WHAT IS BEING ASKED:
Set down, exactly, every line from the top of the listing through the one holding "When a Li-on-Cu".

RECORD EXCERPTS:
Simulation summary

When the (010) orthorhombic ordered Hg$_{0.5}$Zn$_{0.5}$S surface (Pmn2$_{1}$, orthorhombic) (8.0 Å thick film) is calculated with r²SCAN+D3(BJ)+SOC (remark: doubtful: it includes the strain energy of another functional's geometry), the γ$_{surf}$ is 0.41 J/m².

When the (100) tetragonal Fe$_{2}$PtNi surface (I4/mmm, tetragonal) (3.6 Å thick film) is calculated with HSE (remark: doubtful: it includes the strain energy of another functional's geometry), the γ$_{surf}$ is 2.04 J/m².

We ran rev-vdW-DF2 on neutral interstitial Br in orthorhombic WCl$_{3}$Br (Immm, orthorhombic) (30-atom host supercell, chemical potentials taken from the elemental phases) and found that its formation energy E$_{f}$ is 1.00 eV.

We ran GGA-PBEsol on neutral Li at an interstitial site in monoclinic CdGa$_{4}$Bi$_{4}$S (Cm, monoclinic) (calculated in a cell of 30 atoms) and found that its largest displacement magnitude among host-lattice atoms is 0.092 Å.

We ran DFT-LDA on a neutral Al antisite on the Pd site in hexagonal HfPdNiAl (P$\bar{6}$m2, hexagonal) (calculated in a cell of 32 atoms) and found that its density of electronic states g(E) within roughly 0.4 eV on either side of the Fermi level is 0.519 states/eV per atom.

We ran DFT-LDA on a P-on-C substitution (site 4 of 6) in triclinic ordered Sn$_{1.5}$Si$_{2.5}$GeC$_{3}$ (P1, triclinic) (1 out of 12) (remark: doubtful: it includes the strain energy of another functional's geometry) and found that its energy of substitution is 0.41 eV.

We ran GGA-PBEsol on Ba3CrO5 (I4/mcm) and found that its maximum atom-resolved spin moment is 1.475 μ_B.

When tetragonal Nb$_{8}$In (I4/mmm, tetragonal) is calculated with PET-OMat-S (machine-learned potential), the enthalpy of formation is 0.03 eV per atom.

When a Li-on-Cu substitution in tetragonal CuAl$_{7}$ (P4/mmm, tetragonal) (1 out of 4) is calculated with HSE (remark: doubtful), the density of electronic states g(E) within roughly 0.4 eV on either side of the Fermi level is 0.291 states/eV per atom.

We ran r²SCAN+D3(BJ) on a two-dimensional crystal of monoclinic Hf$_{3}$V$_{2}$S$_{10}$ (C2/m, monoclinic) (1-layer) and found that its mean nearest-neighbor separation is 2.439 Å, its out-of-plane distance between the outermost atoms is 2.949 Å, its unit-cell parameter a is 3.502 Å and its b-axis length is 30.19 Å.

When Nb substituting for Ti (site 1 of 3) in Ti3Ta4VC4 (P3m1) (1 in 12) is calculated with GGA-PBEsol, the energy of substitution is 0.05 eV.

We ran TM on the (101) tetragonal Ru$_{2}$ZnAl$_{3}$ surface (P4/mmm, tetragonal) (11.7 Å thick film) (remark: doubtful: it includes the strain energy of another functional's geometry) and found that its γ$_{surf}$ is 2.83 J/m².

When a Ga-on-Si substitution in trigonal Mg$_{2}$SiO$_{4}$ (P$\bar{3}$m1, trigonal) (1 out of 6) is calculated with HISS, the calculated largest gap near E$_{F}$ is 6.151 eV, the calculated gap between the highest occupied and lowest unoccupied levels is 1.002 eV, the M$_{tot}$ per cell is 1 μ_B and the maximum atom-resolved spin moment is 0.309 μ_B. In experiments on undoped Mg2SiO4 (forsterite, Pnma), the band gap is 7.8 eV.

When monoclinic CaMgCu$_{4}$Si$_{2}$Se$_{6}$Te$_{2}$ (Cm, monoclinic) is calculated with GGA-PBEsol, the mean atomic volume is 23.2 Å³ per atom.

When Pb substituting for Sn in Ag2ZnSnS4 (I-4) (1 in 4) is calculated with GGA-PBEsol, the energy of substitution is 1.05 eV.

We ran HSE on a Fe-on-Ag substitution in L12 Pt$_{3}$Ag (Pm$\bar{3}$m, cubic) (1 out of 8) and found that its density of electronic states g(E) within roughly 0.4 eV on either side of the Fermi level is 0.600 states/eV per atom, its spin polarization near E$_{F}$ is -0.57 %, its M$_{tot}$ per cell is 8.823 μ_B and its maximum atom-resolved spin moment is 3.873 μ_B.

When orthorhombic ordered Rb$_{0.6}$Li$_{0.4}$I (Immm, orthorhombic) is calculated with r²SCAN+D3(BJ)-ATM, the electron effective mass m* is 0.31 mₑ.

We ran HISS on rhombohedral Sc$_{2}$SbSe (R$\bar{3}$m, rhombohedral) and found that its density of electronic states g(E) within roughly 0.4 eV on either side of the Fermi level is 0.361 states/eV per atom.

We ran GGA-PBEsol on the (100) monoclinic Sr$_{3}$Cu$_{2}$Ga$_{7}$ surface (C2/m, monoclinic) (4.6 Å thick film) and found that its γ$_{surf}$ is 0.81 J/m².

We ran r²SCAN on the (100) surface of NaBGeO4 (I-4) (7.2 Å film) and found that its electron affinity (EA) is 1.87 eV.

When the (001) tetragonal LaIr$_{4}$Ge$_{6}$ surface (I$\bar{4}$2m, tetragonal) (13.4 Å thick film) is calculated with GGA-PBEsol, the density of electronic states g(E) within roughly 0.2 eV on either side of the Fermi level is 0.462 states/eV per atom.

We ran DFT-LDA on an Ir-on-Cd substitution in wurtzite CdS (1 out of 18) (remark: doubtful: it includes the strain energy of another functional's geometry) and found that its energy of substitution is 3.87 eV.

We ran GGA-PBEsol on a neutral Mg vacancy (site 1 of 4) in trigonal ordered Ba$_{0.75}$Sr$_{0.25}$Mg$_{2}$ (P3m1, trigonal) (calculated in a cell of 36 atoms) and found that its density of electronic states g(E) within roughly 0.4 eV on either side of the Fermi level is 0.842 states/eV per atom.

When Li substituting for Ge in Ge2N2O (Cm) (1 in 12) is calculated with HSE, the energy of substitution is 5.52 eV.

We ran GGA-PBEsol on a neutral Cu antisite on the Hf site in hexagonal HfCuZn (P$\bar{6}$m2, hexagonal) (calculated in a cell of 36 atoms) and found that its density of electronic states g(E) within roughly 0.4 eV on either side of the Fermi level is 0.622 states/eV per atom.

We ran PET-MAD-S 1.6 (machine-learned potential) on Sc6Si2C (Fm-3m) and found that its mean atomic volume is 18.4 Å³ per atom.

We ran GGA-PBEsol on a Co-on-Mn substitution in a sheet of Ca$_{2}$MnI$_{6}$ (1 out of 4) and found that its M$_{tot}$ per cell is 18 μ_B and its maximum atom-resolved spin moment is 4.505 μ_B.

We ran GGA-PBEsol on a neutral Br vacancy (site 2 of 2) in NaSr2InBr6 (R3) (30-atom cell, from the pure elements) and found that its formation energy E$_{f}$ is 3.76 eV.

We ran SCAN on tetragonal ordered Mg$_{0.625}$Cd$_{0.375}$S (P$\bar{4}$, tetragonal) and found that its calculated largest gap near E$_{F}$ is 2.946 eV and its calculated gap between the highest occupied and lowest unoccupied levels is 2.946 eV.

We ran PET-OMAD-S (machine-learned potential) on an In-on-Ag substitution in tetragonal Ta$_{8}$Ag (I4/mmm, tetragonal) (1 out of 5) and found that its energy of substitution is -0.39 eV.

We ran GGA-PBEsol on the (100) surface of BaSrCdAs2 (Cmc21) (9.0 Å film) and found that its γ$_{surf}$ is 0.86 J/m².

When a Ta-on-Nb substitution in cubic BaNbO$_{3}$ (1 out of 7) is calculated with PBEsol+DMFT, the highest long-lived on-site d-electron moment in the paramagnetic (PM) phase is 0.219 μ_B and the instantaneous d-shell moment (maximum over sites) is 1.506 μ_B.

REPLY TO THE TASK:
Simulation summary

When the (010) orthorhombic ordered Hg$_{0.5}$Zn$_{0.5}$S surface (Pmn2$_{1}$, orthorhombic) (8.0 Å thick film) is calculated with r²SCAN+D3(BJ)+SOC (remark: doubtful: it includes the strain energy of another functional's geometry), the γ$_{surf}$ is 0.41 J/m².

When the (100) tetragonal Fe$_{2}$PtNi surface (I4/mmm, tetragonal) (3.6 Å thick film) is calculated with HSE (remark: doubtful: it includes the strain energy of another functional's geometry), the γ$_{surf}$ is 2.04 J/m².

We ran rev-vdW-DF2 on neutral interstitial Br in orthorhombic WCl$_{3}$Br (Immm, orthorhombic) (30-atom host supercell, chemical potentials taken from the elemental phases) and found that its formation energy E$_{f}$ is 1.00 eV.

We ran GGA-PBEsol on neutral Li at an interstitial site in monoclinic CdGa$_{4}$Bi$_{4}$S (Cm, monoclinic) (calculated in a cell of 30 atoms) and found that its largest displacement magnitude among host-lattice atoms is 0.092 Å.

We ran DFT-LDA on a neutral Al antisite on the Pd site in hexagonal HfPdNiAl (P$\bar{6}$m2, hexagonal) (calculated in a cell of 32 atoms) and found that its density of electronic states g(E) within roughly 0.4 eV on either side of the Fermi level is 0.519 states/eV per atom.

We ran DFT-LDA on a P-on-C substitution (site 4 of 6) in triclinic ordered Sn$_{1.5}$Si$_{2.5}$GeC$_{3}$ (P1, triclinic) (1 out of 12) (remark: doubtful: it includes the strain energy of another functional's geometry) and found that its energy of substitution is 0.41 eV.

We ran GGA-PBEsol on Ba3CrO5 (I4/mcm) and found that its maximum atom-resolved spin moment is 1.475 μ_B.

When tetragonal Nb$_{8}$In (I4/mmm, tetragonal) is calculated with PET-OMat-S (machine-learned potential), the enthalpy of formation is 0.03 eV per atom.

When a Li-on-Cu substitution in tetragonal CuAl$_{7}$ (P4/mmm, tetragonal) (1 out of 4) is calculated with HSE (remark: doubtful), the density of electronic states g(E) within roughly 0.4 eV on either side of the Fermi level is 0.291 states/eV per atom.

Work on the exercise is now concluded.